PROBLEM TO SOLVE: Repeat, exactly as written, the line containing "ZrV3O9 (C2), relaxed" and each line after it through the end of the data.

PROVIDED DATA:
Relaxed crystal structures

ZrV3O9 (C2), relaxed in r2SCAN+U:
{"group": "C2", "cell": {"a": 8.517, "b": 5.821, "c": 7.229, "beta": 98.55}, "sites": [["Zr", "2a", 0, 0, 0], ["V", "2b", 0, 0.2085, 0.5], ["V", "4c", 0.6664, 0.0016, 0.2347], ["O", "2b", 0, 0.4849, 0.5], ["O", "4c", 0.7641, -0.0156, 0.0487], ["O", "4c", 0.8132, 0.0444, 0.4185], ["O", "4c", 0.0588, 0.2313, 0.2281], ["O", "4c", 0.0521, 0.7383, 0.1927]]}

EXERCISE OUTPUT:
ZrV3O9 (C2), relaxed in r2SCAN+U:
{"group": "C2", "cell": {"a": 8.517, "b": 5.821, "c": 7.229, "beta": 98.55}, "sites": [["Zr", "2a", 0, 0, 0], ["V", "2b", 0, 0.2085, 0.5], ["V", "4c", 0.6664, 0.0016, 0.2347], ["O", "2b", 0, 0.4849, 0.5], ["O", "4c", 0.7641, -0.0156, 0.0487], ["O", "4c", 0.8132, 0.0444, 0.4185], ["O", "4c", 0.0588, 0.2313, 0.2281], ["O", "4c", 0.0521, 0.7383, 0.1927]]}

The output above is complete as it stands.